__TASK DIRECTIONS__:
Return the lines below exactly as they appear, please, starting with the first and ending with the one that contains "GaN & - & S-F".

[Excerpts from a dataset]

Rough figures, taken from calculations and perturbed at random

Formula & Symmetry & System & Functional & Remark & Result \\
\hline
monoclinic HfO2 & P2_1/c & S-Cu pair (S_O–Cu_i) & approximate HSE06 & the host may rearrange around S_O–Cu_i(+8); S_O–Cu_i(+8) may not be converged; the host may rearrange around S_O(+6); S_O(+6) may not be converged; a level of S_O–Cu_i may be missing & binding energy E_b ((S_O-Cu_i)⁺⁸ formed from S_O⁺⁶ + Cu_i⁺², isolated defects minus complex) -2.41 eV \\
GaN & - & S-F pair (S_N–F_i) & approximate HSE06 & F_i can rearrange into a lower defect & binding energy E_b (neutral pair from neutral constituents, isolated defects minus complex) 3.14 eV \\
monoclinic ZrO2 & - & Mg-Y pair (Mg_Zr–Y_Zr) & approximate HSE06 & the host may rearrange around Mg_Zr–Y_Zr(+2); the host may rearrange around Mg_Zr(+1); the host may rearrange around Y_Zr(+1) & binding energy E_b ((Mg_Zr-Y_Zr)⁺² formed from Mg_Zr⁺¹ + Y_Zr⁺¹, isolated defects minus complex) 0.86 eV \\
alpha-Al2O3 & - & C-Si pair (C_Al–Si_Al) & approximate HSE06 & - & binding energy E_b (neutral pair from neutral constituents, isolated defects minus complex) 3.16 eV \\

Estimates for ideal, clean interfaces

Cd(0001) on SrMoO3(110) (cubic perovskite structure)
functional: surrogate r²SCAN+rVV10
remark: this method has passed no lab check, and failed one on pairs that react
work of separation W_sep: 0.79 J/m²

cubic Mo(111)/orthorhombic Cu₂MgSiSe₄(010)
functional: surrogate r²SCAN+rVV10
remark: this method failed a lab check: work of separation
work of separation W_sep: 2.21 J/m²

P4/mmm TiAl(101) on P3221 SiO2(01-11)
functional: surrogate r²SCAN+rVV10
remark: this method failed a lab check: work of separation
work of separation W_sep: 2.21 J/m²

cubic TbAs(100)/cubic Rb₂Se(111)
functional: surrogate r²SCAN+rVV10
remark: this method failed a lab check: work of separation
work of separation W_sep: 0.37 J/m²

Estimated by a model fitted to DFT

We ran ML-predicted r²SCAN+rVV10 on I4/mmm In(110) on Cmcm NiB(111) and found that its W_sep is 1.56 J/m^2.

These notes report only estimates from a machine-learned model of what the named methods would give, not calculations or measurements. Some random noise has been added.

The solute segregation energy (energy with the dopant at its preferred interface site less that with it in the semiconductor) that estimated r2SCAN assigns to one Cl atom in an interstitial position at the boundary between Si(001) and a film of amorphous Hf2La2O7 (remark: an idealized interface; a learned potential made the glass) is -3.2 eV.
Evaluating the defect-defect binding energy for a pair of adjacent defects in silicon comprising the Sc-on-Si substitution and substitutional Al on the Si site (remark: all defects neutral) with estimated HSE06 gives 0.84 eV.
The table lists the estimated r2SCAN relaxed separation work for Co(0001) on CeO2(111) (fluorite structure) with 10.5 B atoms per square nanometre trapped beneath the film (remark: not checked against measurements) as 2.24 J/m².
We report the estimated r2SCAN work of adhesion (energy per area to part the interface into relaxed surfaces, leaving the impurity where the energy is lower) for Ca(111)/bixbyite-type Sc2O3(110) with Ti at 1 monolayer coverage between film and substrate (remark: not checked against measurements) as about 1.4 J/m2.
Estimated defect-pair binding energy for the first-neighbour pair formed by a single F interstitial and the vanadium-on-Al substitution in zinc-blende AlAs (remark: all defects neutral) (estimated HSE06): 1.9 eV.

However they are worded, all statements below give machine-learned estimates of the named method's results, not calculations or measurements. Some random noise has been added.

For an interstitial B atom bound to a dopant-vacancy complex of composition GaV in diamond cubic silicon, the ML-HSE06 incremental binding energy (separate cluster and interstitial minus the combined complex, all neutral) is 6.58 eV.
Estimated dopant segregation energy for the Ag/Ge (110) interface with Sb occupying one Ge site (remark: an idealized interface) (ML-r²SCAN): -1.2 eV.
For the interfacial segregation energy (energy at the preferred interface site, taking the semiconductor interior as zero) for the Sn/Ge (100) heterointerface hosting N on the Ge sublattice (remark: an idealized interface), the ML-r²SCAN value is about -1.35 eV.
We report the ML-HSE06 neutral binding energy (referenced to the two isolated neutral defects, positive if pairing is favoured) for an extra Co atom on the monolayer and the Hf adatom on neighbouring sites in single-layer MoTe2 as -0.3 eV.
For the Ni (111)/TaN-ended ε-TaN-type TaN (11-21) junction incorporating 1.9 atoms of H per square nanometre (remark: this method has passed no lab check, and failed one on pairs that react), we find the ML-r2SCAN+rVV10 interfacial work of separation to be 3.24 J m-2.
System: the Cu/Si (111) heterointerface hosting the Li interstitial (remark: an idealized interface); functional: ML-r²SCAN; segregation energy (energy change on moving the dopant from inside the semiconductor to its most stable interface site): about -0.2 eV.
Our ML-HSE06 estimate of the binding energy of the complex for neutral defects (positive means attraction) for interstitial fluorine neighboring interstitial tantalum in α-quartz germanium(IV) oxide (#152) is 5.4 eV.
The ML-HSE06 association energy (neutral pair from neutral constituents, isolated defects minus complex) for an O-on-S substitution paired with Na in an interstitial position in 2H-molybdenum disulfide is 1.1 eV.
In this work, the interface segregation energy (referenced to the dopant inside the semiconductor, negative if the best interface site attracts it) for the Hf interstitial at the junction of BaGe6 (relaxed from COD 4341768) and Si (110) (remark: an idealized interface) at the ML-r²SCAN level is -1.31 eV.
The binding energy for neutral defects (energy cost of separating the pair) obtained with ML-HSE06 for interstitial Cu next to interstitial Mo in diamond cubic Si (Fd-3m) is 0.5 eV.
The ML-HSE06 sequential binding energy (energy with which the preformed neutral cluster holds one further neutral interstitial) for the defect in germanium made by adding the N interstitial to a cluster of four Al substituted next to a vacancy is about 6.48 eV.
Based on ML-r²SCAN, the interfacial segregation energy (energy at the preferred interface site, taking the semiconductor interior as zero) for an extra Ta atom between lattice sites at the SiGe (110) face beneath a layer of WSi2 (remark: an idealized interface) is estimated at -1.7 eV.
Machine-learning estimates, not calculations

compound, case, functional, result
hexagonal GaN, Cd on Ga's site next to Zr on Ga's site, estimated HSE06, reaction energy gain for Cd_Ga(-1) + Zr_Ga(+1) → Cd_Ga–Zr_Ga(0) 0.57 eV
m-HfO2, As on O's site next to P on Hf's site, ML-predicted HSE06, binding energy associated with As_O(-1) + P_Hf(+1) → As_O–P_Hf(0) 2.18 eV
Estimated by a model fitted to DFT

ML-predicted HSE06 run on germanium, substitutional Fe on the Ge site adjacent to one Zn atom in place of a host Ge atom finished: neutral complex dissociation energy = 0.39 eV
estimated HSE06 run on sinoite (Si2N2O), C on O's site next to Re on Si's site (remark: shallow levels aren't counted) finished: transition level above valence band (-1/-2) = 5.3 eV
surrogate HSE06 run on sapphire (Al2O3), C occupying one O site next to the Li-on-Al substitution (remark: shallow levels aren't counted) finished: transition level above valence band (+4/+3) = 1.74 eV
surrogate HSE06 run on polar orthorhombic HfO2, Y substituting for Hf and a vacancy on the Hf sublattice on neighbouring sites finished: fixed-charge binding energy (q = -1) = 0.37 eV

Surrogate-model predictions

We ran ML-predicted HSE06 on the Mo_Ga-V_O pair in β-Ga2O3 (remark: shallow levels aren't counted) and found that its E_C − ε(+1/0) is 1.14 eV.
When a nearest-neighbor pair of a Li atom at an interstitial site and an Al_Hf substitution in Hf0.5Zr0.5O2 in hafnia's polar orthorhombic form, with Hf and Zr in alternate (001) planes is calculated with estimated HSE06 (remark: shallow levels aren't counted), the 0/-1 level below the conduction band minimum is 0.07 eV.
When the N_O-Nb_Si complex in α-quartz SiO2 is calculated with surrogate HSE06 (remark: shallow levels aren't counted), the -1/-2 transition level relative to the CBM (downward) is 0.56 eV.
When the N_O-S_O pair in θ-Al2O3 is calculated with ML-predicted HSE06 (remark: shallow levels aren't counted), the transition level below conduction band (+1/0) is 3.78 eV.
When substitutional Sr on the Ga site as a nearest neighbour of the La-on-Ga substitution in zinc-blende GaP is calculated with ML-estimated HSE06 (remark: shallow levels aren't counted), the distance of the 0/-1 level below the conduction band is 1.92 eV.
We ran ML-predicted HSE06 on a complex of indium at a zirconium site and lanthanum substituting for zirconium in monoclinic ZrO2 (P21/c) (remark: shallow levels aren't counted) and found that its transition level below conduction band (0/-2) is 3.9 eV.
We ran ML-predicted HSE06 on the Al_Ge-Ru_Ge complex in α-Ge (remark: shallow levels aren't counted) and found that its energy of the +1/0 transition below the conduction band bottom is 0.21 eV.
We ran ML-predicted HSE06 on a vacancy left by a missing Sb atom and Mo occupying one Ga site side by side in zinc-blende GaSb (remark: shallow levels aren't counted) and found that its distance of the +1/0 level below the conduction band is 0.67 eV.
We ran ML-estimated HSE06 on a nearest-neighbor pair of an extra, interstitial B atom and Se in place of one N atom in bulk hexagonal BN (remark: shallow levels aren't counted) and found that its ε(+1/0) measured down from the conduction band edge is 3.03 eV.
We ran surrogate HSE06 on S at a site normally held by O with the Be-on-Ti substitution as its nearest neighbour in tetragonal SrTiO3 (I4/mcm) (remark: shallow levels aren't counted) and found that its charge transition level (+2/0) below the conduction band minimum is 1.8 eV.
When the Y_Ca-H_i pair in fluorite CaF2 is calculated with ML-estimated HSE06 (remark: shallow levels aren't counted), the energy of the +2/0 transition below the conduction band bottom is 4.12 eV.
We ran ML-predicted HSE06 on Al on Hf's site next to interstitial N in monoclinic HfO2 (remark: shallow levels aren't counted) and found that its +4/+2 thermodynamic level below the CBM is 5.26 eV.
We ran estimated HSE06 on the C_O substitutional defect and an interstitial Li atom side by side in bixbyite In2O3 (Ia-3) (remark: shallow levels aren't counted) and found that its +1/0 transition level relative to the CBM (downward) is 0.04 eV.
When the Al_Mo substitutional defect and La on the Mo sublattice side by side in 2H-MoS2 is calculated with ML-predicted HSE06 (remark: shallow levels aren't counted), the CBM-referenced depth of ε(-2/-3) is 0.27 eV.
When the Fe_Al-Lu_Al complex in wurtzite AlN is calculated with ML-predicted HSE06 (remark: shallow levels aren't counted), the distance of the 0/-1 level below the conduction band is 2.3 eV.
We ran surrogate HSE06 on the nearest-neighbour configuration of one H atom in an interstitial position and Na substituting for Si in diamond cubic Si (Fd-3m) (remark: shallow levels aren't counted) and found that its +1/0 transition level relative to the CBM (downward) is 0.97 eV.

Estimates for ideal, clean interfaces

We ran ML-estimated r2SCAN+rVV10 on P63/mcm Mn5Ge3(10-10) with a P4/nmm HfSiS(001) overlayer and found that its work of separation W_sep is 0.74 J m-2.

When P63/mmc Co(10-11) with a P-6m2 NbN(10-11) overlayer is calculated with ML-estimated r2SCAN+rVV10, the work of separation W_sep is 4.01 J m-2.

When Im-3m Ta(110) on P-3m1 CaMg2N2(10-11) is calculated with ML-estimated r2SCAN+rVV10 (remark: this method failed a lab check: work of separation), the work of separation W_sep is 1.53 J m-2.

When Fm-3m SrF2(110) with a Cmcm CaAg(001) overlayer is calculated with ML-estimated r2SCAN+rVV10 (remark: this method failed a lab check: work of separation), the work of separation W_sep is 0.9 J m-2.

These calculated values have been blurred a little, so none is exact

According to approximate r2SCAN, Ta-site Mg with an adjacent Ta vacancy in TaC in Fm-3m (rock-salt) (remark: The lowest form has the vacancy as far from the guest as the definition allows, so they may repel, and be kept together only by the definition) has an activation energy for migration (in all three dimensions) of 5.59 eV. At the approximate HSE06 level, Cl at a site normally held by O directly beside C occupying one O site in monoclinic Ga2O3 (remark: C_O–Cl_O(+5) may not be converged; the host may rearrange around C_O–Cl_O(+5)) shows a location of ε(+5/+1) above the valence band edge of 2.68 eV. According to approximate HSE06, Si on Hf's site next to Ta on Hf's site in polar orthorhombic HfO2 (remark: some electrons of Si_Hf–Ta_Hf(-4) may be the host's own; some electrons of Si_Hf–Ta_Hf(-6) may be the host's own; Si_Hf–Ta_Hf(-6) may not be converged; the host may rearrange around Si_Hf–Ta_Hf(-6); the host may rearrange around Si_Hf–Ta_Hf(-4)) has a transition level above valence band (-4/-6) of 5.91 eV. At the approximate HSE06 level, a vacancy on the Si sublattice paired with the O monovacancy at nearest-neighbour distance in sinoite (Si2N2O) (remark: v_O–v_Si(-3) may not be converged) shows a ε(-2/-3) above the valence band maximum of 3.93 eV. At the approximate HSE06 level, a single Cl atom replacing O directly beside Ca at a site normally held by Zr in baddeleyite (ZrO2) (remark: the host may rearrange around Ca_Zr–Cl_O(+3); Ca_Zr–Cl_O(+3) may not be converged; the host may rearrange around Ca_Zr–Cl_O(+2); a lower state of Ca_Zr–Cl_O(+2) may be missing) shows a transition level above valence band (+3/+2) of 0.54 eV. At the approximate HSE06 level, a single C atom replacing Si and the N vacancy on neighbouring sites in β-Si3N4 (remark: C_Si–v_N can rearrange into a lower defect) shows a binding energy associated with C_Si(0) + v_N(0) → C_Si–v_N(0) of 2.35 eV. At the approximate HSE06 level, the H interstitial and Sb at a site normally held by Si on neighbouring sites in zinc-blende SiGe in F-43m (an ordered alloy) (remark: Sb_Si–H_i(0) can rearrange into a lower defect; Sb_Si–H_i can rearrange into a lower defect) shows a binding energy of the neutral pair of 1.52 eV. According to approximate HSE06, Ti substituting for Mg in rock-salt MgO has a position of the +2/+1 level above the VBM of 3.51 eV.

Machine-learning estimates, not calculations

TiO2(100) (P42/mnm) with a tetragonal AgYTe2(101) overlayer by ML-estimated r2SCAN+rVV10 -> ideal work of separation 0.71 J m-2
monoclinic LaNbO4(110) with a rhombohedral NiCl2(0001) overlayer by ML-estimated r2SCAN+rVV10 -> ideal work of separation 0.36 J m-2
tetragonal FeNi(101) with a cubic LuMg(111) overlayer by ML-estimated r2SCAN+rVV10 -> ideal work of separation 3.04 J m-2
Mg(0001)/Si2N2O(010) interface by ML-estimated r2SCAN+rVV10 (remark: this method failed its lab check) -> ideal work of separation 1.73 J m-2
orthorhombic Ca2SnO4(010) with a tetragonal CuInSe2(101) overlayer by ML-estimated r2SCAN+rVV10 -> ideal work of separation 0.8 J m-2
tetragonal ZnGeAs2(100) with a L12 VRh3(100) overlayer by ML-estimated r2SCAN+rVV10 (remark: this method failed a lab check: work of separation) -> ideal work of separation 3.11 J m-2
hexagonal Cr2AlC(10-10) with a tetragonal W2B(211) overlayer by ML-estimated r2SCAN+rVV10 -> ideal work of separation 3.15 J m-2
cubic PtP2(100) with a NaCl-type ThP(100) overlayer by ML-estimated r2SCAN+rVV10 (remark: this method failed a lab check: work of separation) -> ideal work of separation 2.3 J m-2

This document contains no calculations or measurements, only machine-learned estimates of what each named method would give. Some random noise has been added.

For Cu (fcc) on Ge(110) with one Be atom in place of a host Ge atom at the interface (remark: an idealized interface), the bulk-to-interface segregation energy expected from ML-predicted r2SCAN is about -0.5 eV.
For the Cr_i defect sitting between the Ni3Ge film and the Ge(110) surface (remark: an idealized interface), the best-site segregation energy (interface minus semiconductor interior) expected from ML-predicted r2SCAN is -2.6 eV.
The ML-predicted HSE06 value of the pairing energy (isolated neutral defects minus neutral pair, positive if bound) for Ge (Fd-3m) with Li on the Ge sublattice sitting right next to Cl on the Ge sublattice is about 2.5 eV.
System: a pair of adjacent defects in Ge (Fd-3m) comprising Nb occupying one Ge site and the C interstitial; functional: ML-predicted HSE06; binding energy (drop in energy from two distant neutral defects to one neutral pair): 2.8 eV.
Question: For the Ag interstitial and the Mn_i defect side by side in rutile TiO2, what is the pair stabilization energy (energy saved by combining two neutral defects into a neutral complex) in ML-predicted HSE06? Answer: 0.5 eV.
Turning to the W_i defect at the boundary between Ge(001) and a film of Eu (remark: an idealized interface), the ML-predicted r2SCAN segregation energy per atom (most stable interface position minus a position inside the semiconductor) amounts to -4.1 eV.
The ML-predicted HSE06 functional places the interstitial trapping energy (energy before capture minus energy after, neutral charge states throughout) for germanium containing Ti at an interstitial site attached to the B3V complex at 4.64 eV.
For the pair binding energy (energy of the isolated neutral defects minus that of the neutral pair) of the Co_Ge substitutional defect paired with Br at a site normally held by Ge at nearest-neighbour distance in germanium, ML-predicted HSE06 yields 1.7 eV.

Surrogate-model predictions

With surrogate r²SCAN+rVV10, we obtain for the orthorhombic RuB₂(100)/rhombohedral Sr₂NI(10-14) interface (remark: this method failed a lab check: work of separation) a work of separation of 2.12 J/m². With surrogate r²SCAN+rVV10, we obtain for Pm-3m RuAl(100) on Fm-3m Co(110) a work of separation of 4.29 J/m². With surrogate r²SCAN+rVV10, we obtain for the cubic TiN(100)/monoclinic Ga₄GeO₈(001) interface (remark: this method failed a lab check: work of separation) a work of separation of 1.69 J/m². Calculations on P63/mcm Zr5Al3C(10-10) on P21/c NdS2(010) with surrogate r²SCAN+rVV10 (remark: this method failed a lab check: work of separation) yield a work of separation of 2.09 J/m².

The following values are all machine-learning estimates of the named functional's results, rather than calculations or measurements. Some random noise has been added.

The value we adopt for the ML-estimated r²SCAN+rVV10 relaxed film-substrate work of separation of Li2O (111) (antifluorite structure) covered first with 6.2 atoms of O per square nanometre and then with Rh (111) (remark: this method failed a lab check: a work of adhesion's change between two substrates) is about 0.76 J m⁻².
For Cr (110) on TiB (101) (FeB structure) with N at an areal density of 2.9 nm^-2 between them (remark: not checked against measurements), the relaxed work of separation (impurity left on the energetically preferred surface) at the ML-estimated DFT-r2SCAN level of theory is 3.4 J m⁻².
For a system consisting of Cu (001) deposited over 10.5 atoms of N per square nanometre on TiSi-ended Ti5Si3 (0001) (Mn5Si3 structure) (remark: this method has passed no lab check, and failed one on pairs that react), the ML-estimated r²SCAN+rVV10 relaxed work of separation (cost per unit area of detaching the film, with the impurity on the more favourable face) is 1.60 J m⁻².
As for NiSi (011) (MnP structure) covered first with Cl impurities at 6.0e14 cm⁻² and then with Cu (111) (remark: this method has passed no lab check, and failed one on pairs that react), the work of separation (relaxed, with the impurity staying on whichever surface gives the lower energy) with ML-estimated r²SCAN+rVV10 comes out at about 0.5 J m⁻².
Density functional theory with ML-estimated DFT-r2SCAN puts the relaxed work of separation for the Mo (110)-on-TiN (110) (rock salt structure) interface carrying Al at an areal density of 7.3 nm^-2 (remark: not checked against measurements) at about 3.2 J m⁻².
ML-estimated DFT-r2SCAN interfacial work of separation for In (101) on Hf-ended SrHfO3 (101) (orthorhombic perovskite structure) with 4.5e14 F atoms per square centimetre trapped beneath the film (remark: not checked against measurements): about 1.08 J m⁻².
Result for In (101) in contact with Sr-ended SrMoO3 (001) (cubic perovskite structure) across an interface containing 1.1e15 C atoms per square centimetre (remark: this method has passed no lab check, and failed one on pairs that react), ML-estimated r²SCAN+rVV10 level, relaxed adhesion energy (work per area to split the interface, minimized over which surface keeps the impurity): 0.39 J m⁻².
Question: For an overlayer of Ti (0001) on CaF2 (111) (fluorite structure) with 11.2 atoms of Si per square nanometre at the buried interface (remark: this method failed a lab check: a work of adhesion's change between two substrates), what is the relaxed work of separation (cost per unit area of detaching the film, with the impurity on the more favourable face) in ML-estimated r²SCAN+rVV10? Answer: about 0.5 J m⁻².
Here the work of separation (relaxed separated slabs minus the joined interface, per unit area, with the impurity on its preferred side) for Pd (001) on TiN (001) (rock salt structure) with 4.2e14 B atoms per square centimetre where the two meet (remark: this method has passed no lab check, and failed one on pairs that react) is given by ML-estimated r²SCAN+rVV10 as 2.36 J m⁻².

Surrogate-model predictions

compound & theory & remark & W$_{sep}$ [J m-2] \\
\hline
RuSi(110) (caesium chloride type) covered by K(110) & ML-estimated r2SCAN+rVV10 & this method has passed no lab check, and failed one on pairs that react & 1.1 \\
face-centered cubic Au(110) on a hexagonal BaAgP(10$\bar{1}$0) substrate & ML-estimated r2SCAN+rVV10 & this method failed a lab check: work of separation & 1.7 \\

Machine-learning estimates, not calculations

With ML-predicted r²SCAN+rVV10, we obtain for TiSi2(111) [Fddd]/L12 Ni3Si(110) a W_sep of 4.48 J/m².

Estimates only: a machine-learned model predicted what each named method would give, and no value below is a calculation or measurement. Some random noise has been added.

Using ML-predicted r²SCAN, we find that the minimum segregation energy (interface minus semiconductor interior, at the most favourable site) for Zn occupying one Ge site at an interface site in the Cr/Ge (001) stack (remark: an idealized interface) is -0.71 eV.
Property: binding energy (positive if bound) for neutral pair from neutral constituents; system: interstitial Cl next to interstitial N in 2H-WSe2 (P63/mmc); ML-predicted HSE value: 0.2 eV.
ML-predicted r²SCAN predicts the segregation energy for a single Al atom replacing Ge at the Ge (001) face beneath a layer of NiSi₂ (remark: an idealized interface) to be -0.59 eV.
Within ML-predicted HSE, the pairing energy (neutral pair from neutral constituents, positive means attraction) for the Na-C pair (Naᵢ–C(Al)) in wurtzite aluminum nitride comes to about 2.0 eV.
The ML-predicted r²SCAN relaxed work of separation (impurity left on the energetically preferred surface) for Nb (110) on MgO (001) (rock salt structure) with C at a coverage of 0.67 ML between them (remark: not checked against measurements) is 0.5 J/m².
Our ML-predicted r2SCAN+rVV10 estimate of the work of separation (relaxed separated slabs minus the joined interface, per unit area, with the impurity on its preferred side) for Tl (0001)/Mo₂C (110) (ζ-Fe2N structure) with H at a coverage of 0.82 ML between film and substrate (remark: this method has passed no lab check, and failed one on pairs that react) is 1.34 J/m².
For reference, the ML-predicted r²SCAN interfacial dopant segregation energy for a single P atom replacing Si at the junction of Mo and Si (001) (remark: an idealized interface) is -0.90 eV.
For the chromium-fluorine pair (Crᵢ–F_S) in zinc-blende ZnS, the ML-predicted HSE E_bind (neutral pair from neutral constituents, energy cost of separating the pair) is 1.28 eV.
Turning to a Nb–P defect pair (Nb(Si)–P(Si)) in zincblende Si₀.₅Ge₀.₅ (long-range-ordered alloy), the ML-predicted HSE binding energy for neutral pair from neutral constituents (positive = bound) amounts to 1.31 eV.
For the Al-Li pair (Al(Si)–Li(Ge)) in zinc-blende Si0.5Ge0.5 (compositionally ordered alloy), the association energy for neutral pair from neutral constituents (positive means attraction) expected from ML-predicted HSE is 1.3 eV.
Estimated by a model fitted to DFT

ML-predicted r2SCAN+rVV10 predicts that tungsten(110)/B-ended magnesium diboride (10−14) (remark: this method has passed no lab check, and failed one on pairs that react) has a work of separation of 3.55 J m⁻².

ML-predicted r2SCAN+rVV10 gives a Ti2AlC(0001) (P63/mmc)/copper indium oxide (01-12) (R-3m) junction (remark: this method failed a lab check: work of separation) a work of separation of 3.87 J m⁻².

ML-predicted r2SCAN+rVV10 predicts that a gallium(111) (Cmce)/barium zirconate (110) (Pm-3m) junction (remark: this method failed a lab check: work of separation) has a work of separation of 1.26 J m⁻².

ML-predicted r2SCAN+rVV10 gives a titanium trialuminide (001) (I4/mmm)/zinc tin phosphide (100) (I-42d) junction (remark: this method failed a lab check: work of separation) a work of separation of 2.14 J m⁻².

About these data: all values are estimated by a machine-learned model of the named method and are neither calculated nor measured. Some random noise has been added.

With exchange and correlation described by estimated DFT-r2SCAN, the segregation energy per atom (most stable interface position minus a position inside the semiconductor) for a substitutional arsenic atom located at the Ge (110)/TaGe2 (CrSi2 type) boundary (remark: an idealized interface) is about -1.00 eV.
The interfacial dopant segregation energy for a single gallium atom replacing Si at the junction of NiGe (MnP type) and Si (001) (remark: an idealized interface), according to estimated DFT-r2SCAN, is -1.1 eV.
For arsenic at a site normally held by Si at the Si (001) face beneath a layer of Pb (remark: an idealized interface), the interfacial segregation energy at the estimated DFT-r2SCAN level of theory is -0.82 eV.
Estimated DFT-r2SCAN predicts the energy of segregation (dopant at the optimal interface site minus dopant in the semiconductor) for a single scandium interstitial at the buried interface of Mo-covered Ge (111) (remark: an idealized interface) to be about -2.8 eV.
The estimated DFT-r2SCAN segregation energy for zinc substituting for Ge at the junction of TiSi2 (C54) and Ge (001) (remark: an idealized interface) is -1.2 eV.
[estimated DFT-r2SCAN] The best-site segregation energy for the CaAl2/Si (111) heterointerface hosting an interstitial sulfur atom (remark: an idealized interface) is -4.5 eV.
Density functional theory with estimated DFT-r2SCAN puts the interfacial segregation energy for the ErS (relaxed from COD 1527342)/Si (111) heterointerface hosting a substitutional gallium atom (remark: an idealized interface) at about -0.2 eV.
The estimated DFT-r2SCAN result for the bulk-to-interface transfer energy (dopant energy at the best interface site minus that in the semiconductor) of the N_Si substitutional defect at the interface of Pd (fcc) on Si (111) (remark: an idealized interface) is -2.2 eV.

__RESPONSE TO THE EXERCISE__:
Rough figures, taken from calculations and perturbed at random

Formula & Symmetry & System & Functional & Remark & Result \\
\hline
monoclinic HfO2 & P2_1/c & S-Cu pair (S_O–Cu_i) & approximate HSE06 & the host may rearrange around S_O–Cu_i(+8); S_O–Cu_i(+8) may not be converged; the host may rearrange around S_O(+6); S_O(+6) may not be converged; a level of S_O–Cu_i may be missing & binding energy E_b ((S_O-Cu_i)⁺⁸ formed from S_O⁺⁶ + Cu_i⁺², isolated defects minus complex) -2.41 eV \\
GaN & - & S-F pair (S_N–F_i) & approximate HSE06 & F_i can rearrange into a lower defect & binding energy E_b (neutral pair from neutral constituents, isolated defects minus complex) 3.14 eV \\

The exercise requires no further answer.